What you should do: Below are the records. Restate word for word every line from the one that contains "donor ionization energy (+/0): 0.38 eV" through the final line, both included.
□ □ □ □
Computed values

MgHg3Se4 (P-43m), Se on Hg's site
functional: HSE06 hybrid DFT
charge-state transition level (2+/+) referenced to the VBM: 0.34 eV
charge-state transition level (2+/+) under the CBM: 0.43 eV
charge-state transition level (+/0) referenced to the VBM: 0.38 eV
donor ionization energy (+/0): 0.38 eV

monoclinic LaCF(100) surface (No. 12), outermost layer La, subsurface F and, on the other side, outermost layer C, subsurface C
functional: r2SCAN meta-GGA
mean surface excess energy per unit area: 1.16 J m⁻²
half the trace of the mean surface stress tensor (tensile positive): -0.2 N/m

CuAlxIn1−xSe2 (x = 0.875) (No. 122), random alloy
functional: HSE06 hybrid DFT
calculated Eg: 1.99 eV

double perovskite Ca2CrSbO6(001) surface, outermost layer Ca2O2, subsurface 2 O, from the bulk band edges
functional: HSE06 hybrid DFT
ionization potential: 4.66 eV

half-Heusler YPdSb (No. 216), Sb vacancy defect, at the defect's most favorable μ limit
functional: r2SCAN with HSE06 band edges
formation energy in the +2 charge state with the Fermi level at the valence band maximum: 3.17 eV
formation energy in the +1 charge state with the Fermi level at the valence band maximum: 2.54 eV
□ □ □ □
Answer:
donor ionization energy (+/0): 0.38 eV

monoclinic LaCF(100) surface (No. 12), outermost layer La, subsurface F and, on the other side, outermost layer C, subsurface C
functional: r2SCAN meta-GGA
mean surface excess energy per unit area: 1.16 J m⁻²
half the trace of the mean surface stress tensor (tensile positive): -0.2 N/m

CuAlxIn1−xSe2 (x = 0.875) (No. 122), random alloy
functional: HSE06 hybrid DFT
calculated Eg: 1.99 eV

double perovskite Ca2CrSbO6(001) surface, outermost layer Ca2O2, subsurface 2 O, from the bulk band edges
functional: HSE06 hybrid DFT
ionization potential: 4.66 eV

half-Heusler YPdSb (No. 216), Sb vacancy defect, at the defect's most favorable μ limit
functional: r2SCAN with HSE06 band edges
formation energy in the +2 charge state with the Fermi level at the valence band maximum: 3.17 eV
formation energy in the +1 charge state with the Fermi level at the valence band maximum: 2.54 eV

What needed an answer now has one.